§ AIM OF THE EXERCISE:
Among the entries that follow, the required portion opens with the line containing "Task: estimate the r²SCAN+D3(BJ)" and closes with the line containing "A: The CBM effective mass is 7.74 m_0.". Give that portion again exactly, and nothing else.
⁂
Computed values

Task: estimate the PBEsol result for Pb2Cd3S3Se2 (R3m, No. 160).
Answer: CBM effective mass 0.21 m_0

Q: What does r2SCAN give for Ba2GaNbO6 (P4/mmm, No. 123) ([100] axis strained uniaxially by -0.8%) (remark: doubtful)?
A: The CBM effective mass is 0.45 m_0.

Task: estimate the r²SCAN+D3(BJ) result for CH3N3O2Se (P-1) (remark: doubtful).
Answer: CBM effective mass 3.49 m_0

Task: estimate the HSE06+D3 result for TaNbI6Br2 (C2, No. 5) ([010] axis strained uniaxially by -0.75%).
Answer: CBM effective mass 1.56 m_0

Q: What does LDA give for zinc-blende SiGe (F-43m) (+2% uniaxial strain along [001], other dimensions held)?
A: The CBM effective mass is 0.27 m_0.

Q: What does PBEsol give for Cd3GeS3Te (Amm2, No. 38) ((001) in-plane biaxial strain of -4.5%)?
A: The CBM effective mass is 0.26 m_0.

Q: What does HSE06 give for RaSrO4 (C2/m, No. 12) (pressure: 12 GPa)?
A: The CBM effective mass is 0.53 m_0.

Task: estimate the r2SCAN result for Mg2LaTaO6 (R-3, No. 148) ([11-20] axis strained uniaxially by +3%) (remark: doubtful: two programs disagree under PBEsol).
Answer: CBM effective mass 1.04 m_0

Q: What does HSE06+D3(BJ) give for UO2Cl2 (R-3m, No. 166) (remark: doubtful)?
A: The CBM effective mass is 7.74 m_0.

Task: estimate the LDA result for In2Al3P5 (R3m, No. 160) ((0001) in-plane biaxial strain of -2%).
Answer: CBM effective mass 0.34 m_0

Task: estimate the r2SCAN result for CdH2F4 (Fddd, No. 70).
Answer: CBM effective mass 0.50 m_0

Q: What does N12 give for BaBi2O6 (C2/c, No. 15)?
A: The CBM effective mass is 0.48 m_0.

Q: What does PBEsol give for LiBrF6 (R-3m, No. 166) (remark: doubtful)?
A: The CBM effective mass is 2.72 m_0.

Q: What does LDA give for Ga2TeSe4 (I4/m)?
A: The CBM effective mass is 0.23 m_0.

Q: What does r2SCAN give for SrSnO3 (Imma) (-1% biaxial strain in the (100) plane)?
A: The CBM effective mass is 0.34 m_0.

Q: What does HSE06 give for Cs2Na2NiPdSe4 (Pmm2)?
A: The CBM effective mass is 0.55 m_0.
⁂
§ SOLUTION FOR THIS TASK:
Task: estimate the r²SCAN+D3(BJ) result for CH3N3O2Se (P-1) (remark: doubtful).
Answer: CBM effective mass 3.49 m_0

Task: estimate the HSE06+D3 result for TaNbI6Br2 (C2, No. 5) ([010] axis strained uniaxially by -0.75%).
Answer: CBM effective mass 1.56 m_0

Q: What does LDA give for zinc-blende SiGe (F-43m) (+2% uniaxial strain along [001], other dimensions held)?
A: The CBM effective mass is 0.27 m_0.

Q: What does PBEsol give for Cd3GeS3Te (Amm2, No. 38) ((001) in-plane biaxial strain of -4.5%)?
A: The CBM effective mass is 0.26 m_0.

Q: What does HSE06 give for RaSrO4 (C2/m, No. 12) (pressure: 12 GPa)?
A: The CBM effective mass is 0.53 m_0.

Task: estimate the r2SCAN result for Mg2LaTaO6 (R-3, No. 148) ([11-20] axis strained uniaxially by +3%) (remark: doubtful: two programs disagree under PBEsol).
Answer: CBM effective mass 1.04 m_0

Q: What does HSE06+D3(BJ) give for UO2Cl2 (R-3m, No. 166) (remark: doubtful)?
A: The CBM effective mass is 7.74 m_0.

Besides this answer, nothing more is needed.